**Task**
Transcribe the full listing, keeping every word as it stands.
^^^^^^^^
{"compound": "Ca-Zr-Al compound CaZrAl2", "space_group": "Pmma", "method": "ML-r2SCAN", "ρ·λ [×10⁻¹⁶ Ω m²]": 23.3}
{"compound": "ordered BaRh2Sb1.5P0.5", "space_group": "P-4m2", "method": "ML-r2SCAN", "ρ·λ [×10⁻¹⁶ Ω m²]": 17.8}
{"compound": "Sr-Pt-Ti-Mg compound Sr2Pt4TiMg3", "space_group": "P-4m2", "method": "ML-r2SCAN", "ρ·λ [×10⁻¹⁶ Ω m²]": 24.0}
{"compound": "Ir3 Pt2 Rh3 Sb6 Sr2", "space_group": "P21/m", "method": "ML-r2SCAN", "ρ·λ [×10⁻¹⁶ Ω m²]": 22.9}
{"compound": "SrAu3P", "space_group": "Cmcm", "method": "ML-r2SCAN", "ρ·λ [×10⁻¹⁶ Ω m²]": 22.3}
{"compound": "YMgHf5Sb2", "space_group": "P4/mmm", "method": "ML-r2SCAN", "ρ·λ [×10⁻¹⁶ Ω m²]": 20.1}
{"compound": "Zr-Ru-Al compound Zr4Ru5Al", "space_group": "P4/mmm", "method": "ML-r2SCAN", "ρ·λ [×10⁻¹⁶ Ω m²]": 20.9}
{"compound": "Y2Ta2TiFe2Pd11", "space_group": "Cmmm", "method": "ML-r2SCAN", "ρ·λ [×10⁻¹⁶ Ω m²]": 22.7}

Output of a DFT surrogate for possibly hypothetical materials (not simulated directly).

## Ni2SiO4 in Pnma, Ni vacancy (V_Ni) diffusion, ion charge: 2, path: the easiest
ML-r2SCAN+U on a learned potential's paths results
migration barrier: 1.0 eV

## TaN(10-10) [P-6m2] deposited on BaMg2P2(0001)
ML-r2SCAN+rVV10 with HSE06 band edges results
remark: this method failed a lab check
Schottky barrier to the conduction band: 1.2 eV

## Ca2As2PdAu in P21/c
ML-r2SCAN+rVV10 results
B0: 76 GPa

## CuInS2 in Pna2_1, In_S defect, Δμ at the growth limit of lowest defect ΔHf
ML-r2SCAN+rVV10 with HSE06 band edges results
remark: further charges may be stable
formation energy with the Fermi level at midgap: 2.0 eV

## Mn8Cu3Sb2Pt2Au3 in P4/mmm, (100)-oriented surface
ML-DFT (r2SCAN) results
specific surface energy: 1.2 J/m2

## MoSi2(110)/ML WSi2N4 junction
ML-r2SCAN+rVV10 results
rigid work of separation: 0.4 J/m2

## CaNiCuAs2 in I-4m2
ML-DFT (r2SCAN) results
B0: 89 GPa

## PrScO3(001) covered by MgSe(100)
ML-r2SCAN+rVV10 results
remark: this method failed a lab check
interfacial work of separation: 1.2 J/m2

## I41/amd Mg2NF(001) on Fm-3m Xe(111), fit 2
ML-r2SCAN+rVV10 with HSE06 band edges results
valence-band edge of Mg2NF above that of Xe: 3.4 eV

## PdCoO2/AlAs(001) Schottky contact
ML-DFT (r2SCAN) results
interfacial energy σ: -3.7 J/m2

## glassy Sn0.6Al0.25In0.15O1.8
ML-r2SCAN+rVV10 results
remark: a learned potential made the glass
E: 135 GPa

## bilayer PbSb2S4
ML-r2SCAN+rVV10 results
remark: this method failed a lab check
work of adhesion: 0.29 J/m2

## Ir7Bi5 in Pmm2
ML-DFT (r2SCAN) results
G: 31 GPa

## glassy Ag0.15Si0.1P0.12S0.63
ML-DFT (r2SCAN) results
remark: a learned potential made the glass
static relative permittivity: 10

## amorphous Ag86Zr8Zn6 oxide
ML-r2SCAN+rVV10 results
remark: a learned potential made the glass
energy of formation: -0.9 eV per atom

## Al0.0625Ga0.9375N/ZnO heterostructure on a (0001) Cd0.1875Zn0.8125O substrate
ML-HSE06 + spin-orbit coupling results
remark: this method failed a lab check
conduction-band edge of ZnO above that of Al0.0625Ga0.9375N: -0.4 eV

## CsBaPO4 in Pnma
ML-DFT (r2SCAN) results
CBM effective mass: 0.5 m_e

## RbCl(100) covered by BP(110)
ML-r2SCAN+rVV10 results
remark: this method failed a lab check
interfacial work of separation: 0.2 J/m2

## Co4SnF15 in P3_221, (01-11)-oriented surface, from the bulk band edges
ML-hybrid DFT (HSE06) results
valence band maximum below the vacuum level: 10.1 eV

## YbIn2Sb2 in P4_2/mnm, (111)-oriented surface
ML-r2SCAN+rVV10 results
workfunction: 4.1 eV

## KSbN2 in Pna2_1
ML-r2SCAN+rVV10 results
formation energy from the elements: 0.0 eV per atom

## Ba2H3F in C2/m
ML-DFT (r2SCAN) results
G: 18 GPa

## Ba(BF4)2 in C2/m, Na_Ba defect
ML-r2SCAN with HSE06 band edges results
remark: further charges may be stable
(0/-1) CTL above the VBM: 2.8 eV

## Ca4Mg3In in P2_1/c, (10-2)-oriented surface
ML-BEEF-vdW, on RPBE's structures results
CO adsorption energy (BEEF-vdW): -1.1 eV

crystal & space group & method & electronic permittivity \\
\hline
Ir$_{3}$Sc$_{4}$Y$_{15}$O$_{36}$ & P2$_{1}$, #4 & ML-r2SCAN meta-GGA & 5.37 \\
Cu$_{2}$CaF$_{6}$ & P1, #1 & ML-HSE06 hybrid DFT & 2.26 \\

Estimates, from a fitted model

Columns: ML-estimated band gap [eV]; ML-estimated average volume per atom [Å³]
Ti2TlH5O8 [C2/c] | 3.28, 9.93
CsSbSe0.8S1.2O8 | 4.13, 15.91
NiGeTe | 0.44, 18.67
MgBa₂O₃ | 4.97, 17.70
Pr2TeO1.98S0.02 | 2.56, 21.3
In₂Te₂Se | 1.12, 33.5
HfS₃Sb₂ [#107] | 0.77, 24.0
CsScSeS | 2.71, 27.6
SrS₆ [#221] | 2.53, 24.8
GeN | 2.22, 13.80
BN₀.₉₅O₀.₀₅ | 5.72, 8.49
Al₀.₉₄Ga₀.₀₆As₀.₅₆Sb₀.₄₄ | 1.62, 25.3
Sm4Se2.55Mo0.45O4 | 1.77, 18.62
Sr₀.₀₀₀₆Ca₀.₀₂₉₄ScCuS₂ | 1.91, 18.29
V₃FeS₆ | 0.51, 16.16
Eu₃Sc₃Cd₄GeO₁₅ | 3.51, 13.33
Li₀.₉₉As₀.₀₁Si₂N₃ | 6.25, 9.72
Ga3AgTe5 | 1.19, 30.1
LiIn2SbTe2 | 1.05, 32.5
K₁.₉Rb₀.₁SrTa₂O₇ | 3.80, 14.47
Ga3Te2.2Se0.8 | 1.55, 28.3
Ca₂Sr₂B₄O₁₀ | 6.26, 12.21
Fe0.9Ni0.1Br2 | 3.83, 25.8
Al₀.₉Ga₀.₁Sb₀.₇₈As₀.₂₂ | 1.47, 27.5
Ca₂H₃Br | 3.26, 15.45
RbSbWO₆ | 3.33, 15.06
BaTcO₃ | 1.18, 13.27
NaCa4Sb3O12 | 4.46, 12.30
Cr0.95BiRh0.05O3 [C2/c] | 1.45, 11.88
Ag₂FeSnSe₄ | 1.02, 25.8
Ge3P3.85As0.15 [P31c] | 1.35, 21.0
LaPO3 | 5.44, 13.80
^^^^^^^^
**Written reply**
{"compound": "Ca-Zr-Al compound CaZrAl2", "space_group": "Pmma", "method": "ML-r2SCAN", "ρ·λ [×10⁻¹⁶ Ω m²]": 23.3}
{"compound": "ordered BaRh2Sb1.5P0.5", "space_group": "P-4m2", "method": "ML-r2SCAN", "ρ·λ [×10⁻¹⁶ Ω m²]": 17.8}
{"compound": "Sr-Pt-Ti-Mg compound Sr2Pt4TiMg3", "space_group": "P-4m2", "method": "ML-r2SCAN", "ρ·λ [×10⁻¹⁶ Ω m²]": 24.0}
{"compound": "Ir3 Pt2 Rh3 Sb6 Sr2", "space_group": "P21/m", "method": "ML-r2SCAN", "ρ·λ [×10⁻¹⁶ Ω m²]": 22.9}
{"compound": "SrAu3P", "space_group": "Cmcm", "method": "ML-r2SCAN", "ρ·λ [×10⁻¹⁶ Ω m²]": 22.3}
{"compound": "YMgHf5Sb2", "space_group": "P4/mmm", "method": "ML-r2SCAN", "ρ·λ [×10⁻¹⁶ Ω m²]": 20.1}
{"compound": "Zr-Ru-Al compound Zr4Ru5Al", "space_group": "P4/mmm", "method": "ML-r2SCAN", "ρ·λ [×10⁻¹⁶ Ω m²]": 20.9}
{"compound": "Y2Ta2TiFe2Pd11", "space_group": "Cmmm", "method": "ML-r2SCAN", "ρ·λ [×10⁻¹⁶ Ω m²]": 22.7}

Output of a DFT surrogate for possibly hypothetical materials (not simulated directly).

## Ni2SiO4 in Pnma, Ni vacancy (V_Ni) diffusion, ion charge: 2, path: the easiest
ML-r2SCAN+U on a learned potential's paths results
migration barrier: 1.0 eV

## TaN(10-10) [P-6m2] deposited on BaMg2P2(0001)
ML-r2SCAN+rVV10 with HSE06 band edges results
remark: this method failed a lab check
Schottky barrier to the conduction band: 1.2 eV

## Ca2As2PdAu in P21/c
ML-r2SCAN+rVV10 results
B0: 76 GPa

## CuInS2 in Pna2_1, In_S defect, Δμ at the growth limit of lowest defect ΔHf
ML-r2SCAN+rVV10 with HSE06 band edges results
remark: further charges may be stable
formation energy with the Fermi level at midgap: 2.0 eV

## Mn8Cu3Sb2Pt2Au3 in P4/mmm, (100)-oriented surface
ML-DFT (r2SCAN) results
specific surface energy: 1.2 J/m2

## MoSi2(110)/ML WSi2N4 junction
ML-r2SCAN+rVV10 results
rigid work of separation: 0.4 J/m2

## CaNiCuAs2 in I-4m2
ML-DFT (r2SCAN) results
B0: 89 GPa

## PrScO3(001) covered by MgSe(100)
ML-r2SCAN+rVV10 results
remark: this method failed a lab check
interfacial work of separation: 1.2 J/m2

## I41/amd Mg2NF(001) on Fm-3m Xe(111), fit 2
ML-r2SCAN+rVV10 with HSE06 band edges results
valence-band edge of Mg2NF above that of Xe: 3.4 eV

## PdCoO2/AlAs(001) Schottky contact
ML-DFT (r2SCAN) results
interfacial energy σ: -3.7 J/m2

## glassy Sn0.6Al0.25In0.15O1.8
ML-r2SCAN+rVV10 results
remark: a learned potential made the glass
E: 135 GPa

## bilayer PbSb2S4
ML-r2SCAN+rVV10 results
remark: this method failed a lab check
work of adhesion: 0.29 J/m2

## Ir7Bi5 in Pmm2
ML-DFT (r2SCAN) results
G: 31 GPa

## glassy Ag0.15Si0.1P0.12S0.63
ML-DFT (r2SCAN) results
remark: a learned potential made the glass
static relative permittivity: 10

## amorphous Ag86Zr8Zn6 oxide
ML-r2SCAN+rVV10 results
remark: a learned potential made the glass
energy of formation: -0.9 eV per atom

## Al0.0625Ga0.9375N/ZnO heterostructure on a (0001) Cd0.1875Zn0.8125O substrate
ML-HSE06 + spin-orbit coupling results
remark: this method failed a lab check
conduction-band edge of ZnO above that of Al0.0625Ga0.9375N: -0.4 eV

## CsBaPO4 in Pnma
ML-DFT (r2SCAN) results
CBM effective mass: 0.5 m_e

## RbCl(100) covered by BP(110)
ML-r2SCAN+rVV10 results
remark: this method failed a lab check
interfacial work of separation: 0.2 J/m2

## Co4SnF15 in P3_221, (01-11)-oriented surface, from the bulk band edges
ML-hybrid DFT (HSE06) results
valence band maximum below the vacuum level: 10.1 eV

## YbIn2Sb2 in P4_2/mnm, (111)-oriented surface
ML-r2SCAN+rVV10 results
workfunction: 4.1 eV

## KSbN2 in Pna2_1
ML-r2SCAN+rVV10 results
formation energy from the elements: 0.0 eV per atom

## Ba2H3F in C2/m
ML-DFT (r2SCAN) results
G: 18 GPa

## Ba(BF4)2 in C2/m, Na_Ba defect
ML-r2SCAN with HSE06 band edges results
remark: further charges may be stable
(0/-1) CTL above the VBM: 2.8 eV

## Ca4Mg3In in P2_1/c, (10-2)-oriented surface
ML-BEEF-vdW, on RPBE's structures results
CO adsorption energy (BEEF-vdW): -1.1 eV

crystal & space group & method & electronic permittivity \\
\hline
Ir$_{3}$Sc$_{4}$Y$_{15}$O$_{36}$ & P2$_{1}$, #4 & ML-r2SCAN meta-GGA & 5.37 \\
Cu$_{2}$CaF$_{6}$ & P1, #1 & ML-HSE06 hybrid DFT & 2.26 \\

Estimates, from a fitted model

Columns: ML-estimated band gap [eV]; ML-estimated average volume per atom [Å³]
Ti2TlH5O8 [C2/c] | 3.28, 9.93
CsSbSe0.8S1.2O8 | 4.13, 15.91
NiGeTe | 0.44, 18.67
MgBa₂O₃ | 4.97, 17.70
Pr2TeO1.98S0.02 | 2.56, 21.3
In₂Te₂Se | 1.12, 33.5
HfS₃Sb₂ [#107] | 0.77, 24.0
CsScSeS | 2.71, 27.6
SrS₆ [#221] | 2.53, 24.8
GeN | 2.22, 13.80
BN₀.₉₅O₀.₀₅ | 5.72, 8.49
Al₀.₉₄Ga₀.₀₆As₀.₅₆Sb₀.₄₄ | 1.62, 25.3
Sm4Se2.55Mo0.45O4 | 1.77, 18.62
Sr₀.₀₀₀₆Ca₀.₀₂₉₄ScCuS₂ | 1.91, 18.29
V₃FeS₆ | 0.51, 16.16
Eu₃Sc₃Cd₄GeO₁₅ | 3.51, 13.33
Li₀.₉₉As₀.₀₁Si₂N₃ | 6.25, 9.72
Ga3AgTe5 | 1.19, 30.1
LiIn2SbTe2 | 1.05, 32.5
K₁.₉Rb₀.₁SrTa₂O₇ | 3.80, 14.47
Ga3Te2.2Se0.8 | 1.55, 28.3
Ca₂Sr₂B₄O₁₀ | 6.26, 12.21
Fe0.9Ni0.1Br2 | 3.83, 25.8
Al₀.₉Ga₀.₁Sb₀.₇₈As₀.₂₂ | 1.47, 27.5
Ca₂H₃Br | 3.26, 15.45
RbSbWO₆ | 3.33, 15.06
BaTcO₃ | 1.18, 13.27
NaCa4Sb3O12 | 4.46, 12.30
Cr0.95BiRh0.05O3 [C2/c] | 1.45, 11.88
Ag₂FeSnSe₄ | 1.02, 25.8
Ge3P3.85As0.15 [P31c] | 1.35, 21.0
LaPO3 | 5.44, 13.80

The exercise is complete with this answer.